■ **WORK TO BE COMPLETED**: Word for word, restate the lines of the data from the first through the one containing "nm 61.2 % |", and nothing else.

SUPPLIED RECORDS Start Marker

Neural-network predictions (not first-principles results)

| compound | space group | system | functional | remark | result |
|---|---|---|---|---|---|
| Mg₂Sc₆Cu₅Pt₉ | C2/m | - | ML-r2SCAN | - | spontaneous magnetization 0.022 T |
| Pd₂S₃O₈ | C2/c | - | ML-r2SCAN+U shifted to the HSE06 gap | - | direct absorption onset at α = 1 μm⁻¹ 3.15 eV |
| Ta₂As | P4/nmm | - | ML-r2SCAN | - | bandwidth of hyperbolic dispersion 0.000 eV |
| MgVSn₂ | P4/mmm | - | ML-r2SCAN | - | ρ0 × λ 20.5 ×10⁻¹⁶ Ω m² |
| RhTaO4 | P2/m | - | ML-r2SCAN+U | - | predicted direct band gap deformation potential ∂Eg,dir/∂ln V -1.62 eV |
| ZnPt₂O₅ | Cmcm | - | ML-r2SCAN | - | e⁻ polaron binding energy 51 meV |
| ordered Cs₂RbAsSe₂.₅S₁.₅ | C2/m | - | ML-HSE06 | - | predicted band gap in the presence of spin-orbit coupling 2.44 eV |
| VS₂ (vanadium(IV) sulfide) | Pmma | neutral sulfur vacancy defect, S-rich limit | ML-r2SCAN+U | - | net magnetic moment change Δμ 1.84 μB |
| Pr₃Pt₂Sn₃ | Cmcm | - | ML-r2SCAN | 4f moments left out | total magnetic moment per atom 0.001 μB/atom |
| V2WCr | P4/mmm | - | ML-r2SCAN | - | elastic tensor component C44 56.2 GPa |
| BaAuPuS₃ | Cmcm | - | ML-r2SCAN+rVV10 shifted to the HSE06 gap | - | direct absorption onset at α = 1 μm⁻¹ 1.83 eV |
| LiSr2TcN4 | Pmn21 | - | ML-r2SCAN shifted to the HSE06 gap | - | direct absorption onset at α = 1 μm⁻¹ 2.98 eV |
| Al₁₄Ga₃Sn₇ | Pmmn | - | ML-r2SCAN | - | volume-normalized absorption cross section of a small nanosphere in water (400–700 nm) 4.69 μm²/μm³ |
| RaSO₃ | P2₁/m | - | ML-r2SCAN+rVV10 | - | vibrational free energy F_vib at T = 600 K -80 meV/atom |
| Ni₃Pb₂Se₂ | R-3m | - | ML-r2SCAN | - | imaginary part of the interband dielectric function at 0.5 eV 45.2 |
| Ba₂ZrPt₄Ge₃ | P-4m2 | - | ML-r2SCAN | - | reflectance dip wavelength 549 nm |
| KBBr₄ | P2₁/c | - | ML-r2SCAN + SOC | - | Eg (r2SCAN+SOC) 5.10 eV |
| NiZr₅ | P-62m | - | ML-r2SCAN | - | reflectance at a wavelength of 650 nm 61.2 % |
| InScO₃ | R-3 | native oxygen interstitial, at the allowed chemical potentials that minimize its formation energy | ML-r2SCAN with HSE06 band edges | further charges may be stable | formation energy (charge -1, Fermi level at VBM) 5.98 eV |
| V₃WAl | C2/m | - | ML-r2SCAN | - | real dielectric function ε1(633 nm) 2.4 |
| chalcopyrite BeGeAs₂ | - | - | ML-HSE06 | - | predicted minimum direct band gap 1.73 eV |
| Sr₂Zn₂In₈PdAu₅ | P2₁/c | - | ML-r2SCAN | - | ħω_p (max) 5.43 eV |
| Zr₃PS₃ | I4₁32 | - | ML-r2SCAN | - | elastic tensor component C12 41 GPa |
| WPtP2 | P63/mmc | - | ML-r2SCAN | - | imaginary part of the interband dielectric function at 0.75 eV 19.7 |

SUPPLIED RECORDS End Marker

■ **RESULT OF THE TASK**:
Neural-network predictions (not first-principles results)

| compound | space group | system | functional | remark | result |
|---|---|---|---|---|---|
| Mg₂Sc₆Cu₅Pt₉ | C2/m | - | ML-r2SCAN | - | spontaneous magnetization 0.022 T |
| Pd₂S₃O₈ | C2/c | - | ML-r2SCAN+U shifted to the HSE06 gap | - | direct absorption onset at α = 1 μm⁻¹ 3.15 eV |
| Ta₂As | P4/nmm | - | ML-r2SCAN | - | bandwidth of hyperbolic dispersion 0.000 eV |
| MgVSn₂ | P4/mmm | - | ML-r2SCAN | - | ρ0 × λ 20.5 ×10⁻¹⁶ Ω m² |
| RhTaO4 | P2/m | - | ML-r2SCAN+U | - | predicted direct band gap deformation potential ∂Eg,dir/∂ln V -1.62 eV |
| ZnPt₂O₅ | Cmcm | - | ML-r2SCAN | - | e⁻ polaron binding energy 51 meV |
| ordered Cs₂RbAsSe₂.₅S₁.₅ | C2/m | - | ML-HSE06 | - | predicted band gap in the presence of spin-orbit coupling 2.44 eV |
| VS₂ (vanadium(IV) sulfide) | Pmma | neutral sulfur vacancy defect, S-rich limit | ML-r2SCAN+U | - | net magnetic moment change Δμ 1.84 μB |
| Pr₃Pt₂Sn₃ | Cmcm | - | ML-r2SCAN | 4f moments left out | total magnetic moment per atom 0.001 μB/atom |
| V2WCr | P4/mmm | - | ML-r2SCAN | - | elastic tensor component C44 56.2 GPa |
| BaAuPuS₃ | Cmcm | - | ML-r2SCAN+rVV10 shifted to the HSE06 gap | - | direct absorption onset at α = 1 μm⁻¹ 1.83 eV |
| LiSr2TcN4 | Pmn21 | - | ML-r2SCAN shifted to the HSE06 gap | - | direct absorption onset at α = 1 μm⁻¹ 2.98 eV |
| Al₁₄Ga₃Sn₇ | Pmmn | - | ML-r2SCAN | - | volume-normalized absorption cross section of a small nanosphere in water (400–700 nm) 4.69 μm²/μm³ |
| RaSO₃ | P2₁/m | - | ML-r2SCAN+rVV10 | - | vibrational free energy F_vib at T = 600 K -80 meV/atom |
| Ni₃Pb₂Se₂ | R-3m | - | ML-r2SCAN | - | imaginary part of the interband dielectric function at 0.5 eV 45.2 |
| Ba₂ZrPt₄Ge₃ | P-4m2 | - | ML-r2SCAN | - | reflectance dip wavelength 549 nm |
| KBBr₄ | P2₁/c | - | ML-r2SCAN + SOC | - | Eg (r2SCAN+SOC) 5.10 eV |
| NiZr₅ | P-62m | - | ML-r2SCAN | - | reflectance at a wavelength of 650 nm 61.2 % |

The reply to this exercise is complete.